> **WHAT YOU WILL DO**: Copy every line in the listing that contains "tetragonal".
* * *
| Compound | Symmetry | System | Functional | Remark | Result |
|---|---|---|---|---|---|
| hexagonal Lu-Ni-Al compound LuNiAl | P-62m | r2SCAN structure | DFT (r2SCAN) | - | product ρλ of resistivity and mean free path (constant mean free path, along a) 17.4 ×10⁻¹⁶ Ω m²; product ρλ of resistivity and mean free path (constant mean free path, along c) 7.23 ×10⁻¹⁶ Ω m²; product ρλ of resistivity and mean free path (constant mean free path, from the conductivity's mean over directions) 11.8 ×10⁻¹⁶ Ω m² |
| tetragonal Ti-Al compound TiAl2 | I41/amd | r2SCAN structure | hybrid DFT (HSE06) | - | product ρλ of resistivity and mean free path (constant mean free path, along a) 17.8 ×10⁻¹⁶ Ω m²; product ρλ of resistivity and mean free path (constant mean free path, along c) 36.1 ×10⁻¹⁶ Ω m²; product ρλ of resistivity and mean free path (constant mean free path, from the conductivity's mean over directions) 21.4 ×10⁻¹⁶ Ω m² |
| cubic tantalum dihydride | Fm-3m | r2SCAN structure | DFT (r2SCAN) | - | product ρλ of resistivity and mean free path (constant mean free path) 7.35 ×10⁻¹⁶ Ω m² |
| trigonal LaGeI | P-3m1 | r2SCAN structure | DFT (PBEsol) | without dispersion, so weakly bound layers or chains may lie too far apart | product ρλ of resistivity and mean free path (constant mean free path, along a) 25.3 ×10⁻¹⁶ Ω m²; product ρλ of resistivity and mean free path (constant mean free path, along c) 1420 ×10⁻¹⁶ Ω m²; product ρλ of resistivity and mean free path (constant mean free path, from the conductivity's mean over directions) 37.6 ×10⁻¹⁶ Ω m² |
| lacunar spinel Ta4GaSe8 | - | r2SCAN structure | hybrid DFT (HSE06) | - | product ρλ of resistivity and mean free path (constant mean free path) 47.0 ×10⁻¹⁶ Ω m² |
| tetragonal Ba-Pt-Cd compound BaPt2Cd4 | P42/mnm | r2SCAN structure | DFT (r2SCAN) | - | product ρλ of resistivity and mean free path (constant mean free path, along a) 21.0 ×10⁻¹⁶ Ω m²; product ρλ of resistivity and mean free path (constant mean free path, along c) 13.3 ×10⁻¹⁶ Ω m²; product ρλ of resistivity and mean free path (constant mean free path, from the conductivity's mean over directions) 17.6 ×10⁻¹⁶ Ω m² |
| hexagonal SnNb3S6 (tin niobium sulfide) | P6322 | r2SCAN structure | LAK | - | product ρλ of resistivity and mean free path (constant mean free path, along a) 25.9 ×10⁻¹⁶ Ω m²; product ρλ of resistivity and mean free path (constant mean free path, along c) 305 ×10⁻¹⁶ Ω m²; product ρλ of resistivity and mean free path (constant mean free path, from the conductivity's mean over directions) 37.3 ×10⁻¹⁶ Ω m² |
| hexagonal Sr-Hg compound SrHg3 | P63/mmc | r2SCAN structure | DFT (PBEsol) | - | product ρλ of resistivity and mean free path (constant mean free path, along a) 15.2 ×10⁻¹⁶ Ω m²; product ρλ of resistivity and mean free path (constant mean free path, along c) 11.7 ×10⁻¹⁶ Ω m²; product ρλ of resistivity and mean free path (constant mean free path, from the conductivity's mean over directions) 13.8 ×10⁻¹⁶ Ω m² |
| alpha-Pt3Nb | - | r2SCAN structure, axes a < c < b | DFT (r2SCAN) | - | product ρλ of resistivity and mean free path (constant mean free path, along a) 12.7 ×10⁻¹⁶ Ω m²; product ρλ of resistivity and mean free path (constant mean free path, along b) 11.9 ×10⁻¹⁶ Ω m²; product ρλ of resistivity and mean free path (constant mean free path, along c) 26.6 ×10⁻¹⁶ Ω m²; product ρλ of resistivity and mean free path (constant mean free path, from the conductivity's mean over directions) 14.9 ×10⁻¹⁶ Ω m² |
| orthorhombic Ni3Sb | - | r2SCAN structure, axes a < c < b | DFT (PBEsol) | - | product ρλ of resistivity and mean free path (constant mean free path, along a) 6.82 ×10⁻¹⁶ Ω m²; product ρλ of resistivity and mean free path (constant mean free path, along b) 11.7 ×10⁻¹⁶ Ω m²; product ρλ of resistivity and mean free path (constant mean free path, along c) 8.84 ×10⁻¹⁶ Ω m²; product ρλ of resistivity and mean free path (constant mean free path, from the conductivity's mean over directions) 8.69 ×10⁻¹⁶ Ω m² |
| hexagonal Lu-Ag-Sn compound LuAgSn | P-62m | r2SCAN structure | DFT (r2SCAN) | - | product ρλ of resistivity and mean free path (constant mean free path, along a) 100 ×10⁻¹⁶ Ω m²; product ρλ of resistivity and mean free path (constant mean free path, along c) 45.6 ×10⁻¹⁶ Ω m²; product ρλ of resistivity and mean free path (constant mean free path, from the conductivity's mean over directions) 71.6 ×10⁻¹⁶ Ω m² |
| B2 CdAu | Pm-3m | r2SCAN structure | r2SCAN with spin–orbit coupling | the lattice has imaginary phonons at 295 K in one or more functionals | product ρλ of resistivity and mean free path (constant mean free path) 9.39 ×10⁻¹⁶ Ω m² |
| Ni3B | Pnma | r2SCAN structure, axes c < a < b | DFT (PBEsol) | - | product ρλ of resistivity and mean free path (constant mean free path, along a) 16.1 ×10⁻¹⁶ Ω m²; product ρλ of resistivity and mean free path (constant mean free path, along b) 8.46 ×10⁻¹⁶ Ω m²; product ρλ of resistivity and mean free path (constant mean free path, along c) 9.58 ×10⁻¹⁶ Ω m²; product ρλ of resistivity and mean free path (constant mean free path, from the conductivity's mean over directions) 10.5 ×10⁻¹⁶ Ω m² |
| LuRe2 | P63/mmc | r2SCAN structure | r2SCAN with spin–orbit coupling | - | product ρλ of resistivity and mean free path (constant mean free path, along a) 15.3 ×10⁻¹⁶ Ω m²; product ρλ of resistivity and mean free path (constant mean free path, along c) 13.5 ×10⁻¹⁶ Ω m²; product ρλ of resistivity and mean free path (constant mean free path, from the conductivity's mean over directions) 14.6 ×10⁻¹⁶ Ω m² |
| half-Heusler MgAuSn | F-43m | - | hybrid DFT (HSE06) | not checked against measurements | product ρλ of resistivity and mean free path (constant mean free path) 11.9 ×10⁻¹⁶ Ω m² |
| L12 Rh3Ta | Pm-3m | - | LAK | not checked against measurements | product ρλ of resistivity and mean free path (constant mean free path) 10.2 ×10⁻¹⁶ Ω m² |
| θ-dinickel silicide | P63/mmc | r2SCAN structure | hybrid DFT (HSE06) | the lattice has imaginary phonons at 295 K in one or more functionals | product ρλ of resistivity and mean free path (constant mean free path, along a) 7.89 ×10⁻¹⁶ Ω m²; product ρλ of resistivity and mean free path (constant mean free path, along c) 8.63 ×10⁻¹⁶ Ω m²; product ρλ of resistivity and mean free path (constant mean free path, from the conductivity's mean over directions) 8.12 ×10⁻¹⁶ Ω m² |
| orthorhombic V3GeC | Cmcm | r2SCAN structure, axes a < c < b | DFT (PBEsol) | - | product ρλ of resistivity and mean free path (constant mean free path, along a) 20.5 ×10⁻¹⁶ Ω m²; product ρλ of resistivity and mean free path (constant mean free path, along b) 19.7 ×10⁻¹⁶ Ω m²; product ρλ of resistivity and mean free path (constant mean free path, along c) 9.44 ×10⁻¹⁶ Ω m²; product ρλ of resistivity and mean free path (constant mean free path, from the conductivity's mean over directions) 14.6 ×10⁻¹⁶ Ω m² |
| Hf3Ir5B2 | P4/mbm | r2SCAN structure | DFT (PBEsol) | - | product ρλ of resistivity and mean free path (constant mean free path, along a) 184 ×10⁻¹⁶ Ω m²; product ρλ of resistivity and mean free path (constant mean free path, along c) 5.42 ×10⁻¹⁶ Ω m²; product ρλ of resistivity and mean free path (constant mean free path, from the conductivity's mean over directions) 15.4 ×10⁻¹⁶ Ω m² |
| hexagonal Y-Zn-Al compound YZnAl | P63/mmc | r2SCAN structure | r2SCAN with spin–orbit coupling | - | product ρλ of resistivity and mean free path (constant mean free path, along a) 14.4 ×10⁻¹⁶ Ω m²; product ρλ of resistivity and mean free path (constant mean free path, along c) 18.4 ×10⁻¹⁶ Ω m²; product ρλ of resistivity and mean free path (constant mean free path, from the conductivity's mean over directions) 15.5 ×10⁻¹⁶ Ω m² |
| orthorhombic Ba-Hg-In compound Ba3Hg10In | Immm | r2SCAN structure, axes a < b < c | r2SCAN with spin–orbit coupling | - | product ρλ of resistivity and mean free path (constant mean free path, along a) 25.7 ×10⁻¹⁶ Ω m²; product ρλ of resistivity and mean free path (constant mean free path, along b) 50.7 ×10⁻¹⁶ Ω m²; product ρλ of resistivity and mean free path (constant mean free path, along c) 32.6 ×10⁻¹⁶ Ω m²; product ρλ of resistivity and mean free path (constant mean free path, from the conductivity's mean over directions) 33.6 ×10⁻¹⁶ Ω m² |
| orthorhombic ScRuSi (scandium ruthenium silicide) | Pnma | - | DFT (PBEsol) | not checked against measurements | product ρλ of resistivity and mean free path (constant mean free path, along a) 22.4 ×10⁻¹⁶ Ω m²; product ρλ of resistivity and mean free path (constant mean free path, along b) 9.81 ×10⁻¹⁶ Ω m²; product ρλ of resistivity and mean free path (constant mean free path, along c) 13.2 ×10⁻¹⁶ Ω m²; product ρλ of resistivity and mean free path (constant mean free path, averaged over directions) 13.5 ×10⁻¹⁶ Ω m² |
| hexagonal K2Ni12As7 (potassium nickel arsenide) | P-6 | r2SCAN structure | r2SCAN with spin–orbit coupling | - | product ρλ of resistivity and mean free path (constant mean free path, along a) 42.1 ×10⁻¹⁶ Ω m²; product ρλ of resistivity and mean free path (constant mean free path, along c) 10.5 ×10⁻¹⁶ Ω m²; product ρλ of resistivity and mean free path (constant mean free path, from the conductivity's mean over directions) 21.0 ×10⁻¹⁶ Ω m² |
| orthorhombic Ir-Cu-Al compound IrCuAl2 | Cmme | r2SCAN structure, axes a < c < b | DFT (r2SCAN) | - | product ρλ of resistivity and mean free path (constant mean free path, along a) 55.6 ×10⁻¹⁶ Ω m²; product ρλ of resistivity and mean free path (constant mean free path, along b) 71.0 ×10⁻¹⁶ Ω m²; product ρλ of resistivity and mean free path (constant mean free path, along c) 127 ×10⁻¹⁶ Ω m²; product ρλ of resistivity and mean free path (constant mean free path, from the conductivity's mean over directions) 75.1 ×10⁻¹⁶ Ω m² |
* * *
> **EXERCISE RESULT**:
| tetragonal Ti-Al compound TiAl2 | I41/amd | r2SCAN structure | hybrid DFT (HSE06) | - | product ρλ of resistivity and mean free path (constant mean free path, along a) 17.8 ×10⁻¹⁶ Ω m²; product ρλ of resistivity and mean free path (constant mean free path, along c) 36.1 ×10⁻¹⁶ Ω m²; product ρλ of resistivity and mean free path (constant mean free path, from the conductivity's mean over directions) 21.4 ×10⁻¹⁶ Ω m² |
| tetragonal Ba-Pt-Cd compound BaPt2Cd4 | P42/mnm | r2SCAN structure | DFT (r2SCAN) | - | product ρλ of resistivity and mean free path (constant mean free path, along a) 21.0 ×10⁻¹⁶ Ω m²; product ρλ of resistivity and mean free path (constant mean free path, along c) 13.3 ×10⁻¹⁶ Ω m²; product ρλ of resistivity and mean free path (constant mean free path, from the conductivity's mean over directions) 17.6 ×10⁻¹⁶ Ω m² |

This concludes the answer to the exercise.